§ Exercise objective
Reply with every entry, repeated exactly as given.

*** Opening of Records shown ***

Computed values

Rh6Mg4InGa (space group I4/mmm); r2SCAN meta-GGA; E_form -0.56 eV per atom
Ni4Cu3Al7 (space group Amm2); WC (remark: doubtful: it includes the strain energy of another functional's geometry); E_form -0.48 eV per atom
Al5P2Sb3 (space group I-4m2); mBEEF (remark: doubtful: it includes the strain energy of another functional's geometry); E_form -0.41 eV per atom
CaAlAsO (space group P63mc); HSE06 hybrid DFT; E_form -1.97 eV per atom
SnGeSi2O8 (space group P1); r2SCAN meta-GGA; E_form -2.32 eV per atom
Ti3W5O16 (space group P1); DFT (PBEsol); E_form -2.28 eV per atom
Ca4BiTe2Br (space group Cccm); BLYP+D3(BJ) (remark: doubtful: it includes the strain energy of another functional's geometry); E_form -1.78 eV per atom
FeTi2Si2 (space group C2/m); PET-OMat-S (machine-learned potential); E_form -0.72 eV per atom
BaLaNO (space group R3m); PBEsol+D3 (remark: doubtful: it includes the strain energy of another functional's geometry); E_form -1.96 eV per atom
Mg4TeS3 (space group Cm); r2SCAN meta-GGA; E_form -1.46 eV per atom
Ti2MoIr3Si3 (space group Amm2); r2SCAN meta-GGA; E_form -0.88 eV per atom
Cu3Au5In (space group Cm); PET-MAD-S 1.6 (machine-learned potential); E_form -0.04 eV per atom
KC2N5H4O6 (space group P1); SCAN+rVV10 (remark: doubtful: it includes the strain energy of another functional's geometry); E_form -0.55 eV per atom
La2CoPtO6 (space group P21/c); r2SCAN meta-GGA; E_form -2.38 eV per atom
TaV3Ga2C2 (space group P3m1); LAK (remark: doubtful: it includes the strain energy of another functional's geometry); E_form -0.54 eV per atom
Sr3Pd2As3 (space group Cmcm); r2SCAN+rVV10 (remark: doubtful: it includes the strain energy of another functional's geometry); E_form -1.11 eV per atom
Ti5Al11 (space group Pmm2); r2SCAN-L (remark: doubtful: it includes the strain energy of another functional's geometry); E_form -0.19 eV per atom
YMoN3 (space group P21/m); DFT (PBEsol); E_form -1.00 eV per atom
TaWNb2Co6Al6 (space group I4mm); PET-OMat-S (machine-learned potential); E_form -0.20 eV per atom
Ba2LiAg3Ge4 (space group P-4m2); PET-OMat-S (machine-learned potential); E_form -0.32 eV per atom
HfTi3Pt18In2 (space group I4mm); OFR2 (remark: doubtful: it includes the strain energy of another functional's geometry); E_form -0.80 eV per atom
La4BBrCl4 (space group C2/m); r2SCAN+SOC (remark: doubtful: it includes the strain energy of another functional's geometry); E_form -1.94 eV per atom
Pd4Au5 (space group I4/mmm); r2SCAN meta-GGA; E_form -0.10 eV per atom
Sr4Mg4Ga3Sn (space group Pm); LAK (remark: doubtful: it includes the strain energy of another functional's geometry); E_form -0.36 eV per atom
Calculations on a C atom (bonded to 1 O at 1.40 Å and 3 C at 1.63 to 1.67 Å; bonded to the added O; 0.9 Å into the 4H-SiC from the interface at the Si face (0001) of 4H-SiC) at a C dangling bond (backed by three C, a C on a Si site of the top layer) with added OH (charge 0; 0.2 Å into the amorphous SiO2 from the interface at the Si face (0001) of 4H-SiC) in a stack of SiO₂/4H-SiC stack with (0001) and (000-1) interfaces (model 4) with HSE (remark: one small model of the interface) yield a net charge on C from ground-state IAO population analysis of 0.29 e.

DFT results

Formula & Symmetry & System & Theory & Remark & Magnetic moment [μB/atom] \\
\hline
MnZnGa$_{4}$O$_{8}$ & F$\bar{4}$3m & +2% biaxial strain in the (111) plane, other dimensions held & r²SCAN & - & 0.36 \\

*** Close of Records shown ***

§ Response to the exercise
Computed values

Rh6Mg4InGa (space group I4/mmm); r2SCAN meta-GGA; E_form -0.56 eV per atom
Ni4Cu3Al7 (space group Amm2); WC (remark: doubtful: it includes the strain energy of another functional's geometry); E_form -0.48 eV per atom
Al5P2Sb3 (space group I-4m2); mBEEF (remark: doubtful: it includes the strain energy of another functional's geometry); E_form -0.41 eV per atom
CaAlAsO (space group P63mc); HSE06 hybrid DFT; E_form -1.97 eV per atom
SnGeSi2O8 (space group P1); r2SCAN meta-GGA; E_form -2.32 eV per atom
Ti3W5O16 (space group P1); DFT (PBEsol); E_form -2.28 eV per atom
Ca4BiTe2Br (space group Cccm); BLYP+D3(BJ) (remark: doubtful: it includes the strain energy of another functional's geometry); E_form -1.78 eV per atom
FeTi2Si2 (space group C2/m); PET-OMat-S (machine-learned potential); E_form -0.72 eV per atom
BaLaNO (space group R3m); PBEsol+D3 (remark: doubtful: it includes the strain energy of another functional's geometry); E_form -1.96 eV per atom
Mg4TeS3 (space group Cm); r2SCAN meta-GGA; E_form -1.46 eV per atom
Ti2MoIr3Si3 (space group Amm2); r2SCAN meta-GGA; E_form -0.88 eV per atom
Cu3Au5In (space group Cm); PET-MAD-S 1.6 (machine-learned potential); E_form -0.04 eV per atom
KC2N5H4O6 (space group P1); SCAN+rVV10 (remark: doubtful: it includes the strain energy of another functional's geometry); E_form -0.55 eV per atom
La2CoPtO6 (space group P21/c); r2SCAN meta-GGA; E_form -2.38 eV per atom
TaV3Ga2C2 (space group P3m1); LAK (remark: doubtful: it includes the strain energy of another functional's geometry); E_form -0.54 eV per atom
Sr3Pd2As3 (space group Cmcm); r2SCAN+rVV10 (remark: doubtful: it includes the strain energy of another functional's geometry); E_form -1.11 eV per atom
Ti5Al11 (space group Pmm2); r2SCAN-L (remark: doubtful: it includes the strain energy of another functional's geometry); E_form -0.19 eV per atom
YMoN3 (space group P21/m); DFT (PBEsol); E_form -1.00 eV per atom
TaWNb2Co6Al6 (space group I4mm); PET-OMat-S (machine-learned potential); E_form -0.20 eV per atom
Ba2LiAg3Ge4 (space group P-4m2); PET-OMat-S (machine-learned potential); E_form -0.32 eV per atom
HfTi3Pt18In2 (space group I4mm); OFR2 (remark: doubtful: it includes the strain energy of another functional's geometry); E_form -0.80 eV per atom
La4BBrCl4 (space group C2/m); r2SCAN+SOC (remark: doubtful: it includes the strain energy of another functional's geometry); E_form -1.94 eV per atom
Pd4Au5 (space group I4/mmm); r2SCAN meta-GGA; E_form -0.10 eV per atom
Sr4Mg4Ga3Sn (space group Pm); LAK (remark: doubtful: it includes the strain energy of another functional's geometry); E_form -0.36 eV per atom
Calculations on a C atom (bonded to 1 O at 1.40 Å and 3 C at 1.63 to 1.67 Å; bonded to the added O; 0.9 Å into the 4H-SiC from the interface at the Si face (0001) of 4H-SiC) at a C dangling bond (backed by three C, a C on a Si site of the top layer) with added OH (charge 0; 0.2 Å into the amorphous SiO2 from the interface at the Si face (0001) of 4H-SiC) in a stack of SiO₂/4H-SiC stack with (0001) and (000-1) interfaces (model 4) with HSE (remark: one small model of the interface) yield a net charge on C from ground-state IAO population analysis of 0.29 e.

DFT results

Formula & Symmetry & System & Theory & Remark & Magnetic moment [μB/atom] \\
\hline
MnZnGa$_{4}$O$_{8}$ & F$\bar{4}$3m & +2% biaxial strain in the (111) plane, other dimensions held & r²SCAN & - & 0.36 \\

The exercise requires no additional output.